■ **YOUR GOAL**
In the entries that follow, the lines from the one with "According to an" through the one with "According to ML-r²SCAN with HSE06 band edges, V_Cd" are the ones to write out, exactly and with both ends included. Nothing else should appear.

■ **Dataset entries**
A fitted model's guesses for known or invented materials.

According to an ML model of the study of a defect (r²SCAN, against HSE06's band edges), Rh_i in bismuth molybdenum oxide (Bi14Mo5O36) (C2) (remark: further charges may be stable) has an E_form (mid-gap Fermi level, growth conditions favoring the defect) of 2.04 eV.
According to ML-r²SCAN with HSE06 band edges, Ca on Eu's site in EuRuO3 (P-1) (in the growth that favours it most) (remark: further charges may be stable) has a formation energy with the Fermi level at midgap of 0.40 eV.
At the ML model of the study of a defect (r²SCAN, against HSE06's band edges) level, Pt_Ag in wurtzite-stannite Ag2ZnSiS4 (remark: further charges may be stable) shows an E_form (mid-gap Fermi level, growth conditions favoring the defect) of 1.88 eV.
According to ML-r²SCAN with HSE06 band edges, V_N in Gd4N2S3 (C2/m) (optimal growth conditions for forming the defect) (remark: further charges may be stable) has a formation energy with the Fermi level at midgap of -0.27 eV.
At the ML model of the study of a defect (r²SCAN, against HSE06's band edges) level, Bi_Fe in K3FeSe2Te2 (Cm) (remark: further charges may be stable) shows an E_form (mid-gap Fermi level, growth conditions favoring the defect) of 0.82 eV.
According to ML-r²SCAN with HSE06 band edges, In on Zn's site in BeZnSi2As4 (I-4) (in the growth that favours it most) (remark: further charges may be stable) has a formation energy with the Fermi level at midgap of 0.51 eV.
According to ML-r²SCAN with HSE06 band edges, V_Cd in cadmium hafnium oxide (Cd4Hf3O10) (I4/mmm) (optimal growth conditions for forming the defect) (remark: further charges may be stable) has a formation energy with the Fermi level at midgap of 1.85 eV.
At the ML-r²SCAN+rVV10 with HSE06 band edges level, Sn_In in chalcopyrite In0.5Ga0.5As (optimal growth conditions for forming the defect) (remark: further charges may be stable) shows a formation energy with the Fermi level at midgap of -0.08 eV.
At the ML-r²SCAN with HSE06 band edges level, Sb_Se in ruthenium molybdenum selenide (RuMo2Se4) (P-1) (optimal growth conditions for forming the defect) (remark: further charges may be stable) shows a formation energy with the Fermi level at midgap of 0.93 eV.
According to ML-r²SCAN+rVV10 with HSE06 band edges, Ge_i in BiCuGe2S6 (C2/c) (optimal growth conditions for forming the defect) (remark: further charges may be stable) has a formation energy with the Fermi level at midgap of 1.43 eV.
According to ML-r²SCAN with HSE06 band edges, Ba_Pb in barium lead fluoride (BaPb3F8) (Pm-3m) (optimal growth conditions for forming the defect) (remark: further charges may be stable) has a formation energy with the Fermi level at midgap of 0.08 eV.
According to ML-r²SCAN with HSE06 band edges, F_O in RbTaO3 (rubidium tantalate) (C2/m) (optimal growth conditions for forming the defect) (remark: further charges may be stable) has a formation energy with the Fermi level at midgap of -0.98 eV.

■ **YOUR RESPONSE**
According to an ML model of the study of a defect (r²SCAN, against HSE06's band edges), Rh_i in bismuth molybdenum oxide (Bi14Mo5O36) (C2) (remark: further charges may be stable) has an E_form (mid-gap Fermi level, growth conditions favoring the defect) of 2.04 eV.
According to ML-r²SCAN with HSE06 band edges, Ca on Eu's site in EuRuO3 (P-1) (in the growth that favours it most) (remark: further charges may be stable) has a formation energy with the Fermi level at midgap of 0.40 eV.
At the ML model of the study of a defect (r²SCAN, against HSE06's band edges) level, Pt_Ag in wurtzite-stannite Ag2ZnSiS4 (remark: further charges may be stable) shows an E_form (mid-gap Fermi level, growth conditions favoring the defect) of 1.88 eV.
According to ML-r²SCAN with HSE06 band edges, V_N in Gd4N2S3 (C2/m) (optimal growth conditions for forming the defect) (remark: further charges may be stable) has a formation energy with the Fermi level at midgap of -0.27 eV.
At the ML model of the study of a defect (r²SCAN, against HSE06's band edges) level, Bi_Fe in K3FeSe2Te2 (Cm) (remark: further charges may be stable) shows an E_form (mid-gap Fermi level, growth conditions favoring the defect) of 0.82 eV.
According to ML-r²SCAN with HSE06 band edges, In on Zn's site in BeZnSi2As4 (I-4) (in the growth that favours it most) (remark: further charges may be stable) has a formation energy with the Fermi level at midgap of 0.51 eV.
According to ML-r²SCAN with HSE06 band edges, V_Cd in cadmium hafnium oxide (Cd4Hf3O10) (I4/mmm) (optimal growth conditions for forming the defect) (remark: further charges may be stable) has a formation energy with the Fermi level at midgap of 1.85 eV.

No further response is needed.